For the entries below, the expected answer is the line with "O 6.786 0.253 6.235", the line with "Ta 3.801 7.394 7.628", and every line between them, exactly as written, and nothing more.

[Stored items]
===

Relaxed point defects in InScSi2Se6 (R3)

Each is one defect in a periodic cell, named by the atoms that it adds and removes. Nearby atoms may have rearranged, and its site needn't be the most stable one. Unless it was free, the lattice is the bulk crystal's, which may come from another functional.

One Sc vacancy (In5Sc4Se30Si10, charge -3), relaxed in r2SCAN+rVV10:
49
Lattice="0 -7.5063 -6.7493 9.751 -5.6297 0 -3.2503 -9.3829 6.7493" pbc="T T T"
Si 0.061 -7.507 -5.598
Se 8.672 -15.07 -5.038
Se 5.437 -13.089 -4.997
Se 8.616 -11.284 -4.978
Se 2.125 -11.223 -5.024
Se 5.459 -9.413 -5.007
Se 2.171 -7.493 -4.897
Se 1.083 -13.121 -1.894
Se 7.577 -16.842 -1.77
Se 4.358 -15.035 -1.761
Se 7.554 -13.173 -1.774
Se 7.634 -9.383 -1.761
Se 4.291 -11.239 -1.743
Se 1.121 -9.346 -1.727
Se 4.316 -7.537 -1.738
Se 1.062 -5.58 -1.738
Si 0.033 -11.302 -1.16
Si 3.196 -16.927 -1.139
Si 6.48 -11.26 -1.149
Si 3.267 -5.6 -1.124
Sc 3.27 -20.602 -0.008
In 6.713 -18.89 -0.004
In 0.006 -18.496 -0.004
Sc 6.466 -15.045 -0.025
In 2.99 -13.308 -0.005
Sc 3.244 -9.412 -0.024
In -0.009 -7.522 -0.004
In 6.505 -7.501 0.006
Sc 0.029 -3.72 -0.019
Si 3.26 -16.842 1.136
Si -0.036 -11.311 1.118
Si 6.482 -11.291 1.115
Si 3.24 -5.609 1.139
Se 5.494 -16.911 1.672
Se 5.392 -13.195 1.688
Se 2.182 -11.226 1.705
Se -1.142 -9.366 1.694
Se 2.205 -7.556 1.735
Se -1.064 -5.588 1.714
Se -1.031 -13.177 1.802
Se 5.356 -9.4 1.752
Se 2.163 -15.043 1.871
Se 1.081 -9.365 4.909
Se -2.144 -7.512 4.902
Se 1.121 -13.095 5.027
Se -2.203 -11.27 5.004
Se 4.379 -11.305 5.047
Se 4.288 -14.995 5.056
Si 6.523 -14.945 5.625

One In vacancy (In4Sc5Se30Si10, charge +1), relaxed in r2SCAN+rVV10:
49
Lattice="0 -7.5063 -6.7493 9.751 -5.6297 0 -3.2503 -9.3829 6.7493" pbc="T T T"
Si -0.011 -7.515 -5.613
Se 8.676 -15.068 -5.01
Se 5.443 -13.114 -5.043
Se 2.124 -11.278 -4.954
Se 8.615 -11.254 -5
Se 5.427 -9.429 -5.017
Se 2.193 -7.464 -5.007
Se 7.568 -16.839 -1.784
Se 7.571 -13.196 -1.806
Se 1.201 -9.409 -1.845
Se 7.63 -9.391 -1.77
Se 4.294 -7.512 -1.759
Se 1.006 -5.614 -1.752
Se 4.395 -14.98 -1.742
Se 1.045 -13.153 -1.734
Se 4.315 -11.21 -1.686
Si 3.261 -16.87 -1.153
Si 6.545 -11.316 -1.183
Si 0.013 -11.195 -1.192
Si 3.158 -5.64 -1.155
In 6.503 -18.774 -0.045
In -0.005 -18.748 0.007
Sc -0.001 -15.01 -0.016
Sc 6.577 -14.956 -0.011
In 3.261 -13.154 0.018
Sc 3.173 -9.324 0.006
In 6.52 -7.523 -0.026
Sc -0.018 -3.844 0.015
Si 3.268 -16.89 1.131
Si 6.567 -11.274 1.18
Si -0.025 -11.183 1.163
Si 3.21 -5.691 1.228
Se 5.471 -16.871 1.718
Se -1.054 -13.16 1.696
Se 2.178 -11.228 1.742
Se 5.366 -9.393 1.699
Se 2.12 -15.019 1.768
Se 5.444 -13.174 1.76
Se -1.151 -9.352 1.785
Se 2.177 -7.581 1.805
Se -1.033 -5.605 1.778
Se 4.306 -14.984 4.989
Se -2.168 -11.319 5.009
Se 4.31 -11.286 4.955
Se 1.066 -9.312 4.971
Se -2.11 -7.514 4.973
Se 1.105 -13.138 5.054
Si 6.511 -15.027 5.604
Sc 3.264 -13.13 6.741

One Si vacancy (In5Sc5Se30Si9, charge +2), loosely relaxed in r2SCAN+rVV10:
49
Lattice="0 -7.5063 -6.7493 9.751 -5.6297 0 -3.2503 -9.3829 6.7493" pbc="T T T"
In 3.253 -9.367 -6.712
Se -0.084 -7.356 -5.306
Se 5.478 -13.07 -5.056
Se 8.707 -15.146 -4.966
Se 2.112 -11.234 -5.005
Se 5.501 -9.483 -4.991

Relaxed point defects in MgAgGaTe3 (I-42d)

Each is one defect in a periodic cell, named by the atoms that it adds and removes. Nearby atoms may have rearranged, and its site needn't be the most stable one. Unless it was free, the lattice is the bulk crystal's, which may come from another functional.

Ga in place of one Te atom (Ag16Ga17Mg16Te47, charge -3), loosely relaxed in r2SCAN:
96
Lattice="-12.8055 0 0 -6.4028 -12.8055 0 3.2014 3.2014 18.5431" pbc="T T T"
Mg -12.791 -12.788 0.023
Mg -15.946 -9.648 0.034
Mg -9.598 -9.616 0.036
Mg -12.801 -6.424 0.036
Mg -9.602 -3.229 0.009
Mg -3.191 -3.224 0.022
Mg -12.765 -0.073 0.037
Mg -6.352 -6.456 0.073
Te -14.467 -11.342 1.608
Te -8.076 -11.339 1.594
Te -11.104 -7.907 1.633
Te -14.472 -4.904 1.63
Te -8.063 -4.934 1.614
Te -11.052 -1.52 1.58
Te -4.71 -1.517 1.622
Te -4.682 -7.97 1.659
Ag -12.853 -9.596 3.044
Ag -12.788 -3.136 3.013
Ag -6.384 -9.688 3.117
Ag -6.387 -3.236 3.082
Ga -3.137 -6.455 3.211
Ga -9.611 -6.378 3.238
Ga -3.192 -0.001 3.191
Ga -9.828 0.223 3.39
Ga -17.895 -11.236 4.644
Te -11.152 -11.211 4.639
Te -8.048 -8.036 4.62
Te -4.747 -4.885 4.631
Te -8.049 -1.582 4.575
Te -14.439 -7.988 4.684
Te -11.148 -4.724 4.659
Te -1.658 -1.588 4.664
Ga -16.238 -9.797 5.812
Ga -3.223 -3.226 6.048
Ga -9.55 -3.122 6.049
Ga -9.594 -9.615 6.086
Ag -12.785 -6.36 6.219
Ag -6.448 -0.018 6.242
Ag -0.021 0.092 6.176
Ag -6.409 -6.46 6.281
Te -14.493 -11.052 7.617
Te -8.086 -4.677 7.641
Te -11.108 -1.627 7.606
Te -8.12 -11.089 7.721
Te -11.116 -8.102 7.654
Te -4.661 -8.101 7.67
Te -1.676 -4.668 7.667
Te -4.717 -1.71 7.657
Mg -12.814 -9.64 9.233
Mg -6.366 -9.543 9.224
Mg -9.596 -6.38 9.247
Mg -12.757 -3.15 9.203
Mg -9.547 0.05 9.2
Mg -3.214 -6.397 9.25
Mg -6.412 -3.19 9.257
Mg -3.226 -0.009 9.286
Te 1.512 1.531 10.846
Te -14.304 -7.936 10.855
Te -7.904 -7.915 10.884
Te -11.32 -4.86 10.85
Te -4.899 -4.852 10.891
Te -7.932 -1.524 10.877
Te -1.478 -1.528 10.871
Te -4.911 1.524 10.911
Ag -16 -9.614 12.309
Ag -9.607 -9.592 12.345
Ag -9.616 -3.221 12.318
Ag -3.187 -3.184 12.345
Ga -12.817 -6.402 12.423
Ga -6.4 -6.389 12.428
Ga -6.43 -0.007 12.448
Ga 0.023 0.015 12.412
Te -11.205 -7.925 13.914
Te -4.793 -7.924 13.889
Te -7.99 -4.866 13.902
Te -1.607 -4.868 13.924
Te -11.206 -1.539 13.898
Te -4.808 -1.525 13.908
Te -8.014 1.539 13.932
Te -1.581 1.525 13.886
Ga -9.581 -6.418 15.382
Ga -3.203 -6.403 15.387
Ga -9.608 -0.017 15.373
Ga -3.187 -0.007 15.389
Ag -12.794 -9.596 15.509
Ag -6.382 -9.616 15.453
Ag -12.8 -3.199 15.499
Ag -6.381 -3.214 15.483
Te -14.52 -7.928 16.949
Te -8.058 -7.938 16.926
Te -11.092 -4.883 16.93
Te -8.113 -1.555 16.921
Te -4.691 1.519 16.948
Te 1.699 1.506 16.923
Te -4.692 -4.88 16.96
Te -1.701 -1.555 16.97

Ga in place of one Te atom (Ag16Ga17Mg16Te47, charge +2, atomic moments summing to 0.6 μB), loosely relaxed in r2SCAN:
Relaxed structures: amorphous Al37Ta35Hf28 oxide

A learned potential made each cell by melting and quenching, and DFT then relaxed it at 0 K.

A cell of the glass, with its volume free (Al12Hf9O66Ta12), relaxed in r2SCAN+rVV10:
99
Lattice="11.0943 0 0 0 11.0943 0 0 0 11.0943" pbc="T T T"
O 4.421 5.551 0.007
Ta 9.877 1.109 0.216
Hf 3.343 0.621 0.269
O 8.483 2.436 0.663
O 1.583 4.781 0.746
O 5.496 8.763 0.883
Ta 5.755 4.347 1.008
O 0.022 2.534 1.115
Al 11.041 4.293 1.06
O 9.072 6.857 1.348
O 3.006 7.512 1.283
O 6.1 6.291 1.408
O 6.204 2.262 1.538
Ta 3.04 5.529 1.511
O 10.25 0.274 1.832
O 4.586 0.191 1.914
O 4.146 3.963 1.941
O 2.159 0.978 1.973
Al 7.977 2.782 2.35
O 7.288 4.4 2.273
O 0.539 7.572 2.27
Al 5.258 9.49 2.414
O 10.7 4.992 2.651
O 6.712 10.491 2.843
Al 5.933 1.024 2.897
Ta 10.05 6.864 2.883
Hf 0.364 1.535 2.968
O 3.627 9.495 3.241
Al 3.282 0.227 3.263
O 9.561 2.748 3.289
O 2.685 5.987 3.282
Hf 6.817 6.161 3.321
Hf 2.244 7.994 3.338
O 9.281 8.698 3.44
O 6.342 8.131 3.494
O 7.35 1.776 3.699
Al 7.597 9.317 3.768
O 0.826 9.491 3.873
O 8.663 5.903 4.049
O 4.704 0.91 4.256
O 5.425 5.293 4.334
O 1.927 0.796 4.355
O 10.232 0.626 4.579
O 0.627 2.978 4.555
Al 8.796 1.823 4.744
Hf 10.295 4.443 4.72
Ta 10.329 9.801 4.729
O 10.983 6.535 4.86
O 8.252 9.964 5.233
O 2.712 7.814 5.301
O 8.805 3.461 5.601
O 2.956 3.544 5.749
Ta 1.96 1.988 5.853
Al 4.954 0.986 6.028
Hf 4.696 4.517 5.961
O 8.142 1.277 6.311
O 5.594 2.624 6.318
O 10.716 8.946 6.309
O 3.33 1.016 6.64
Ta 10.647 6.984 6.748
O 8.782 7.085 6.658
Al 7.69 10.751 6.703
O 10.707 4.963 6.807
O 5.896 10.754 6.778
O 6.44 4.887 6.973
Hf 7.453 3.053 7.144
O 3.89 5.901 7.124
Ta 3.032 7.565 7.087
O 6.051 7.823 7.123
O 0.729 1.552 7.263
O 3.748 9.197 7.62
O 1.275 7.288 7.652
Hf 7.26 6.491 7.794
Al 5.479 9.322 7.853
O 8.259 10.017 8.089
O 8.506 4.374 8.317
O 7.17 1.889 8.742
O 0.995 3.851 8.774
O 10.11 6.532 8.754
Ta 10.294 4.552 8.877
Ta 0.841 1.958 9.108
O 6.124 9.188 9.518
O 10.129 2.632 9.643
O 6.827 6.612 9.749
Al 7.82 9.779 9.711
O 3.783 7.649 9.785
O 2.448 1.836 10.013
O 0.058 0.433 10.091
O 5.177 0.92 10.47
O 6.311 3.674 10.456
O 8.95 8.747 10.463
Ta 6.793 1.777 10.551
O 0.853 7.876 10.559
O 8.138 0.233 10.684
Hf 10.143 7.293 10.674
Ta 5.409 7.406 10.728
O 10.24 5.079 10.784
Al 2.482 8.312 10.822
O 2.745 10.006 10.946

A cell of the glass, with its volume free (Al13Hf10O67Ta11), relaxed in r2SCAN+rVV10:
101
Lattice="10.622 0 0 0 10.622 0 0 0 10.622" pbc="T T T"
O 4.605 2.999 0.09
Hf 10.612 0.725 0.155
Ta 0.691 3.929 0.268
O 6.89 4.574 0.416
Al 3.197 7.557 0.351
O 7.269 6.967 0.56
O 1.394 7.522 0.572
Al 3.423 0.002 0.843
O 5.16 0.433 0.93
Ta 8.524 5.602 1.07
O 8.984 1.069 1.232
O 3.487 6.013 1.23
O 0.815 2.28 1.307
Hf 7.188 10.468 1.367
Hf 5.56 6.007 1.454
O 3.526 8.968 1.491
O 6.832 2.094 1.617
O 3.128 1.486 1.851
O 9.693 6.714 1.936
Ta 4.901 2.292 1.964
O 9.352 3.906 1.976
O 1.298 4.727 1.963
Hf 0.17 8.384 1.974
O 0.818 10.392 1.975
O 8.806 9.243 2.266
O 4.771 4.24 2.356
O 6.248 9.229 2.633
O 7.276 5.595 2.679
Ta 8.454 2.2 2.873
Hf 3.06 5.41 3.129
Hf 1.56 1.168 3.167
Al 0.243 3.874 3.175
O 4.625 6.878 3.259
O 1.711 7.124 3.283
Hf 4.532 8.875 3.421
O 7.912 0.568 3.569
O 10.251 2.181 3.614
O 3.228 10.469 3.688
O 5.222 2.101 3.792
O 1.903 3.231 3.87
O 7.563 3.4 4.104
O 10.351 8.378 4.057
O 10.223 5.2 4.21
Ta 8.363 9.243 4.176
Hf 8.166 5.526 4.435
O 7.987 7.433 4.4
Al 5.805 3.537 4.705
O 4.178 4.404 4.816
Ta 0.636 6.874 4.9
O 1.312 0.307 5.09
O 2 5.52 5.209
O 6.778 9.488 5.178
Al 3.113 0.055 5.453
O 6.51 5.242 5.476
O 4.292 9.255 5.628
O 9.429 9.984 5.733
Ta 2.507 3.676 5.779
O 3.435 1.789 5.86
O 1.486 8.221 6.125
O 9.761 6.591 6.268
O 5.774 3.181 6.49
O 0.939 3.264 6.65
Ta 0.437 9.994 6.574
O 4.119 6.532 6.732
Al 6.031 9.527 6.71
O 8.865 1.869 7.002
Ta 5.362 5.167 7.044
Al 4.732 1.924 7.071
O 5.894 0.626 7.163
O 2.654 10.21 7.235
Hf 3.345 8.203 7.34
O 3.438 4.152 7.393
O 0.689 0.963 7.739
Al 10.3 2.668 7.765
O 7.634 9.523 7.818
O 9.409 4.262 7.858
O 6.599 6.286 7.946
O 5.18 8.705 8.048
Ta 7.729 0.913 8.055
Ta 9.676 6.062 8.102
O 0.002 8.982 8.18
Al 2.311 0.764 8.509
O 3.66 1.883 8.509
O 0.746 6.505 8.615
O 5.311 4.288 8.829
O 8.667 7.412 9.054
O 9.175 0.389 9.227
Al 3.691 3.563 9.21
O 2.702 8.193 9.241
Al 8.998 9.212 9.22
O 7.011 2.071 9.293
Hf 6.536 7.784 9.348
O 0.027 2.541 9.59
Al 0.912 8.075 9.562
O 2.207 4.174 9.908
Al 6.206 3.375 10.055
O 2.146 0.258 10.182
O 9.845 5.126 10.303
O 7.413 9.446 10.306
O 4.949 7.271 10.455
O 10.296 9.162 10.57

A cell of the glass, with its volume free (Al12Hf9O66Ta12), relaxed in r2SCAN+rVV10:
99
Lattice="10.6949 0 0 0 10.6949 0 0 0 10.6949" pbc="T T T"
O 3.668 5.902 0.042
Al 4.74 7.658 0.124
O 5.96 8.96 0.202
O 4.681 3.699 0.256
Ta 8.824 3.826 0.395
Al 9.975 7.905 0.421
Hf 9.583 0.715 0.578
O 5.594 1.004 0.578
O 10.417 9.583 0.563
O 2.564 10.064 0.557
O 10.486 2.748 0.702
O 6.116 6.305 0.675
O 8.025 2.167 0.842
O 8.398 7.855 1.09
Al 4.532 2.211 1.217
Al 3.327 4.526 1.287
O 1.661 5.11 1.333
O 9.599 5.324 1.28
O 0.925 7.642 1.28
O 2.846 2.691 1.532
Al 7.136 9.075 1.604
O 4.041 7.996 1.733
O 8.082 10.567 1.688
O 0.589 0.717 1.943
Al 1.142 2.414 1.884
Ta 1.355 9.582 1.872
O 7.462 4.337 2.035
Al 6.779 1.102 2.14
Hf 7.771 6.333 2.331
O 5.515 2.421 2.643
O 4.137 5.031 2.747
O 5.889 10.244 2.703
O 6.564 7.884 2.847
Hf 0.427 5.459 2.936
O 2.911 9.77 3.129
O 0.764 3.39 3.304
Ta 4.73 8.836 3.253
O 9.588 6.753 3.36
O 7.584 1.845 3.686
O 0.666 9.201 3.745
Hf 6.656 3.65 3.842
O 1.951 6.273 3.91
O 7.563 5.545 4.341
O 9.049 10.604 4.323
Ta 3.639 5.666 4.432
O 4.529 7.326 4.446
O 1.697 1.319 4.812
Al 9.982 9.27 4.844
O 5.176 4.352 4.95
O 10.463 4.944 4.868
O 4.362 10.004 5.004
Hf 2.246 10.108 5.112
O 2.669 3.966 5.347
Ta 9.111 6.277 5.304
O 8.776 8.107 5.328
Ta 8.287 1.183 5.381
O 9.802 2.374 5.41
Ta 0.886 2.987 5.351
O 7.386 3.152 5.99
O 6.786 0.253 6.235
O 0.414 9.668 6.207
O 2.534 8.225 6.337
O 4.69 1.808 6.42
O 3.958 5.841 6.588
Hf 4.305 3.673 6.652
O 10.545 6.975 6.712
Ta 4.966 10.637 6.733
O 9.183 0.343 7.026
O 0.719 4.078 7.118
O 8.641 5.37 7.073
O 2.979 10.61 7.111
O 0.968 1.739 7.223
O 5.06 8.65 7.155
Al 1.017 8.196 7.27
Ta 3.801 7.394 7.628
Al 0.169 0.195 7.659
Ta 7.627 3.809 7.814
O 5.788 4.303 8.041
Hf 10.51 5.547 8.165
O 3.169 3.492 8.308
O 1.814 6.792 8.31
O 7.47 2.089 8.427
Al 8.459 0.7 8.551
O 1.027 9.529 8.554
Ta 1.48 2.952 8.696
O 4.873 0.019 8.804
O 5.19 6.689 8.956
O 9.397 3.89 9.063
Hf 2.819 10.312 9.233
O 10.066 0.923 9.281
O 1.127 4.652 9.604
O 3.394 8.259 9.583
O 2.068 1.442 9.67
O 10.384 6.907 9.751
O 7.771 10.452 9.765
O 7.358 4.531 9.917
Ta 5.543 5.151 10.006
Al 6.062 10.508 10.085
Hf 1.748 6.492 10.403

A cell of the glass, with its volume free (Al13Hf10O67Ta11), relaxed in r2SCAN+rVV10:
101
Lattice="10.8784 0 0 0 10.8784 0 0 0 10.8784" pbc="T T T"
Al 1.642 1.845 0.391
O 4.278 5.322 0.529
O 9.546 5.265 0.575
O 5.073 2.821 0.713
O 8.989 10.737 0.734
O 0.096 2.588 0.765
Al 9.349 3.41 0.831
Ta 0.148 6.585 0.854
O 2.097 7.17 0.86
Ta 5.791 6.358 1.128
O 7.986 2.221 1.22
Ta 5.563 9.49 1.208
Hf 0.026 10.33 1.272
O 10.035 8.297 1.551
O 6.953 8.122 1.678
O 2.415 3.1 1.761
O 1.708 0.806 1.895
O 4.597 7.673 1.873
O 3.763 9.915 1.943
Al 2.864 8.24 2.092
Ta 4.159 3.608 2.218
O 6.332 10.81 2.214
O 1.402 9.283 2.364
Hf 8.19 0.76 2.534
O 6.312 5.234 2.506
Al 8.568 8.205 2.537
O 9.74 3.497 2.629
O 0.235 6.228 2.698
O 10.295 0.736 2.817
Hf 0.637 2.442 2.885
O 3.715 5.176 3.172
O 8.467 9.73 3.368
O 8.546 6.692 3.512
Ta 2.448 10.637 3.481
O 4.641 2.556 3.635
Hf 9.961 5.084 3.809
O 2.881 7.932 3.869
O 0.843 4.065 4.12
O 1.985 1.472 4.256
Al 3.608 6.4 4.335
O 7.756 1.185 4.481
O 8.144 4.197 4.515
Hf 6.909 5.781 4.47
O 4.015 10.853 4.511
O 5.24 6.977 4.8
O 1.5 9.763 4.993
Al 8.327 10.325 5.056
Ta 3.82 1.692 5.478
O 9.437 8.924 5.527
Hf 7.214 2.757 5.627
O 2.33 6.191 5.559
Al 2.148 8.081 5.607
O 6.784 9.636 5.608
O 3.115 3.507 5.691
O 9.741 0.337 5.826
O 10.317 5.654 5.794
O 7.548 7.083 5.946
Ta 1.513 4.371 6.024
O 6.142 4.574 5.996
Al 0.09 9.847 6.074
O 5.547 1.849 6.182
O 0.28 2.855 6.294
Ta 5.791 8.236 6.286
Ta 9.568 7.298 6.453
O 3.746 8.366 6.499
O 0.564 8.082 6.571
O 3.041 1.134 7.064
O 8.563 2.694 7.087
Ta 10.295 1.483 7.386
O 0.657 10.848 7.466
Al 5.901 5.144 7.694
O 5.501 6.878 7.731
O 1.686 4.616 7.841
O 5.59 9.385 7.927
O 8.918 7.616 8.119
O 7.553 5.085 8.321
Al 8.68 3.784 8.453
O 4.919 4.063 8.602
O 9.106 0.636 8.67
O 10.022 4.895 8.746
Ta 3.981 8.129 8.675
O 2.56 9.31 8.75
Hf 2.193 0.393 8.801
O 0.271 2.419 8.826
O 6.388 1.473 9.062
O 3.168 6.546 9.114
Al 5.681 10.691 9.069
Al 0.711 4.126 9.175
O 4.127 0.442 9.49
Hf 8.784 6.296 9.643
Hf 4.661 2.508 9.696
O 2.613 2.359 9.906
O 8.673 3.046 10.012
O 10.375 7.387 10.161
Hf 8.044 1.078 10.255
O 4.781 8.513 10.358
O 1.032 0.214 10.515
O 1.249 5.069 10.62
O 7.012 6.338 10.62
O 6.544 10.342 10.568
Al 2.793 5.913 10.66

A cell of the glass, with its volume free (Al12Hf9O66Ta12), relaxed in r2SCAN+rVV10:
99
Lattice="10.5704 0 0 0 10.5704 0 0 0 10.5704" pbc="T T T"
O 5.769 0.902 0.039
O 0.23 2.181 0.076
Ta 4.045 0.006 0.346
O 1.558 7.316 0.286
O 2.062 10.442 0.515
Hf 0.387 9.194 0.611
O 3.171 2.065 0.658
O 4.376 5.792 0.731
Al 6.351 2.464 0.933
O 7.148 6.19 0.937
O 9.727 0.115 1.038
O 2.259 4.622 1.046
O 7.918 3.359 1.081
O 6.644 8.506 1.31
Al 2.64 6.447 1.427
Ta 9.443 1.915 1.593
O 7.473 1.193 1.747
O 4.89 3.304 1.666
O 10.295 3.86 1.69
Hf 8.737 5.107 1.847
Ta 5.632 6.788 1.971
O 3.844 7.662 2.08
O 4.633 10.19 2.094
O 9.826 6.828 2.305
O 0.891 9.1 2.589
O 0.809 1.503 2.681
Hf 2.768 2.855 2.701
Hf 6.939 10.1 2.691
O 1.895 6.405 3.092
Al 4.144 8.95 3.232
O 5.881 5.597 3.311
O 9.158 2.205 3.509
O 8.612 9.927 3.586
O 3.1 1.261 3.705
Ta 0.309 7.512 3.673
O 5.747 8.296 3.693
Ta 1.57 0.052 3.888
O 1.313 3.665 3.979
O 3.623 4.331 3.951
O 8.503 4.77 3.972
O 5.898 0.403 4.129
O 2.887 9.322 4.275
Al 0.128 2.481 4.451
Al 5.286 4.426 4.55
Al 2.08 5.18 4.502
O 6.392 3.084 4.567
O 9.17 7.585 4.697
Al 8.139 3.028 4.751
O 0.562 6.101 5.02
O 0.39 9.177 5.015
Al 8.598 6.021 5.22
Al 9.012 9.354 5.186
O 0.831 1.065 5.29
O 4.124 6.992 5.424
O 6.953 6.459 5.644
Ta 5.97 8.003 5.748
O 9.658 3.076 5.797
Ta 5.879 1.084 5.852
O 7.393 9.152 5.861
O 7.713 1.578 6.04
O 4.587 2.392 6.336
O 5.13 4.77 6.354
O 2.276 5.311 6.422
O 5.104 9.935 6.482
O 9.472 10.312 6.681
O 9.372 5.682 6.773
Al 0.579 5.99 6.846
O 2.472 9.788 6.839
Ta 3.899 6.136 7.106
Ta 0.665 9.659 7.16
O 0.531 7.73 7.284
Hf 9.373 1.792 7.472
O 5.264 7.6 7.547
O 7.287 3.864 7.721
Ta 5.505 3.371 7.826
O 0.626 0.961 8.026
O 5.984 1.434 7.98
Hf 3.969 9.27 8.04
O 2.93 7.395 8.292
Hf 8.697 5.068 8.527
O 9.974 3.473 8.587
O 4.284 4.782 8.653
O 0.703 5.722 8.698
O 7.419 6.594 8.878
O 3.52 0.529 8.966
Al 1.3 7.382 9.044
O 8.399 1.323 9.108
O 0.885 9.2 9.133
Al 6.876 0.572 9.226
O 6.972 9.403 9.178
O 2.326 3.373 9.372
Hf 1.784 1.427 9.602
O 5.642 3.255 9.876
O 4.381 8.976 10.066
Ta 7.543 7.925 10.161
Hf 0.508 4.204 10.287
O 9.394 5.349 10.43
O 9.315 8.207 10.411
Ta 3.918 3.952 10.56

===

**Exercise result**:
O 6.786 0.253 6.235
O 0.414 9.668 6.207
O 2.534 8.225 6.337
O 4.69 1.808 6.42
O 3.958 5.841 6.588
Hf 4.305 3.673 6.652
O 10.545 6.975 6.712
Ta 4.966 10.637 6.733
O 9.183 0.343 7.026
O 0.719 4.078 7.118
O 8.641 5.37 7.073
O 2.979 10.61 7.111
O 0.968 1.739 7.223
O 5.06 8.65 7.155
Al 1.017 8.196 7.27
Ta 3.801 7.394 7.628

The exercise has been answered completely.